• _ASSIGNMENT_:
How many lines below hold the string "tetragonal"? Report that number alone.

• _SOURCE MATERIAL_:

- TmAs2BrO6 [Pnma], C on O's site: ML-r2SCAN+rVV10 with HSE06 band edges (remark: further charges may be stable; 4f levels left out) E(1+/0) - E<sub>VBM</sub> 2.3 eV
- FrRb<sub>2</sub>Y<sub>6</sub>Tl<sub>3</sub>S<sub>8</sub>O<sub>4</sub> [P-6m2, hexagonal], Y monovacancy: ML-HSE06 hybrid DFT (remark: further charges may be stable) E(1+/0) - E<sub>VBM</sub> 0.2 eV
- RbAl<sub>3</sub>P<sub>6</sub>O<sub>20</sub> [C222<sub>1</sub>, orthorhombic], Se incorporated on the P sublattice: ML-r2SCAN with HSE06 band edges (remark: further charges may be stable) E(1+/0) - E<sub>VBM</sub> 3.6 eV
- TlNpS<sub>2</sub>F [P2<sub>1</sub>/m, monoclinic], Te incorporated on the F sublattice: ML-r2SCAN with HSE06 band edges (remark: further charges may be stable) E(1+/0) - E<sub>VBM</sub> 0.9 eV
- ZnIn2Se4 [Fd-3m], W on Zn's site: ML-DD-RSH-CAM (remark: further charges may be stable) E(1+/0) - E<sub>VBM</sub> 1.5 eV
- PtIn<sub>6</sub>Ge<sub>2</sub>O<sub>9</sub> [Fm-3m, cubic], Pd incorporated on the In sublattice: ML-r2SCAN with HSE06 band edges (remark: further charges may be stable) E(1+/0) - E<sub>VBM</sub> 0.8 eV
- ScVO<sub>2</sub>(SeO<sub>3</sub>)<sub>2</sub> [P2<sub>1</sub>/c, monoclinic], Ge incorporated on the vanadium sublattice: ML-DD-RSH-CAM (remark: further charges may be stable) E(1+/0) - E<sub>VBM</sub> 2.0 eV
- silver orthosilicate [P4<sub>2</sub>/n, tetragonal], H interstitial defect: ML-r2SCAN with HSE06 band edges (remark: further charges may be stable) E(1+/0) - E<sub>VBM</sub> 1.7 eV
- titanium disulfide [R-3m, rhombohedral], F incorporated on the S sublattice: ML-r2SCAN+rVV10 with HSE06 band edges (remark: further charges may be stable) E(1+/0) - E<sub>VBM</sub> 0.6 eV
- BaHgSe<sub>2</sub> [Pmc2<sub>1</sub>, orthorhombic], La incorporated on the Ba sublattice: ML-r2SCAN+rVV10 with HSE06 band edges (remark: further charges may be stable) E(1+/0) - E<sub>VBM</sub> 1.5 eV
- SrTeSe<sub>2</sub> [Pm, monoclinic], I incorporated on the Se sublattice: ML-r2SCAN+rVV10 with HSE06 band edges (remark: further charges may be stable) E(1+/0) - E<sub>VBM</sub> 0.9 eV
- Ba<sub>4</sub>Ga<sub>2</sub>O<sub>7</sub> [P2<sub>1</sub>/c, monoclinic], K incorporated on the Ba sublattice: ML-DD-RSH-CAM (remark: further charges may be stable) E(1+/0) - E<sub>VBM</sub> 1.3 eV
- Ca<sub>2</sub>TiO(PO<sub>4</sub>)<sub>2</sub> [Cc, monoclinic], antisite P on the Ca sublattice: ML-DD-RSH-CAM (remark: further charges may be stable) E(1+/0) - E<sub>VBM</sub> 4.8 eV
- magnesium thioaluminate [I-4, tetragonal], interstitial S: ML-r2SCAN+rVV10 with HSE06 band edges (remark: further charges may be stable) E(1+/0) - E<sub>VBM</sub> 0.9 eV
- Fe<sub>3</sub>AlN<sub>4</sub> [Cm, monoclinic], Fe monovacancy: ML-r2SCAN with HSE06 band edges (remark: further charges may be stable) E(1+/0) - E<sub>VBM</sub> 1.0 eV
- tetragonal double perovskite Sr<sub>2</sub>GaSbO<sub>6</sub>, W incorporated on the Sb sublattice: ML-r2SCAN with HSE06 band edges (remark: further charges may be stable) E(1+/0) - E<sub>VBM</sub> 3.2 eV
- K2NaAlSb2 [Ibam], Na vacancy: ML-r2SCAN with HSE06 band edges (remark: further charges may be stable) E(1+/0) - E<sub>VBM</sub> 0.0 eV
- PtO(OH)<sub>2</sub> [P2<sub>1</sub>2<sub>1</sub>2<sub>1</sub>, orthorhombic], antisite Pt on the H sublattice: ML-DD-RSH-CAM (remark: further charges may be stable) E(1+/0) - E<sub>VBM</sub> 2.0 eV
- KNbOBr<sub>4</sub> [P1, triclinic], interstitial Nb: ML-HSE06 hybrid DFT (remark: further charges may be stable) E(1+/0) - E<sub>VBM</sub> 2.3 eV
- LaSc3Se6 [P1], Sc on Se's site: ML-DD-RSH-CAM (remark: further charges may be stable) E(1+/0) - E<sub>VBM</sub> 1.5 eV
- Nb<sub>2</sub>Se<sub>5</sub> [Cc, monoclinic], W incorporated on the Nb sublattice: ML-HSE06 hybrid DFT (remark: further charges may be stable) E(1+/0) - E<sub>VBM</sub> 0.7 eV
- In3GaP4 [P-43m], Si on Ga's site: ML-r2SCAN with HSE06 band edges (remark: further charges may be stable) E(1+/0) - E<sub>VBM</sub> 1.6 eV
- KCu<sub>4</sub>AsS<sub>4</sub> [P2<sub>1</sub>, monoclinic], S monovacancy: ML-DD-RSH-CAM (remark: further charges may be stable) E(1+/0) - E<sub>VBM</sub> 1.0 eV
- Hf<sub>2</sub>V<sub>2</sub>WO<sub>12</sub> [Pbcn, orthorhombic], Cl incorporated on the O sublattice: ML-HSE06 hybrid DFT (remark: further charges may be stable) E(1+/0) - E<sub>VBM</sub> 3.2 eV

• _RESULT_:
3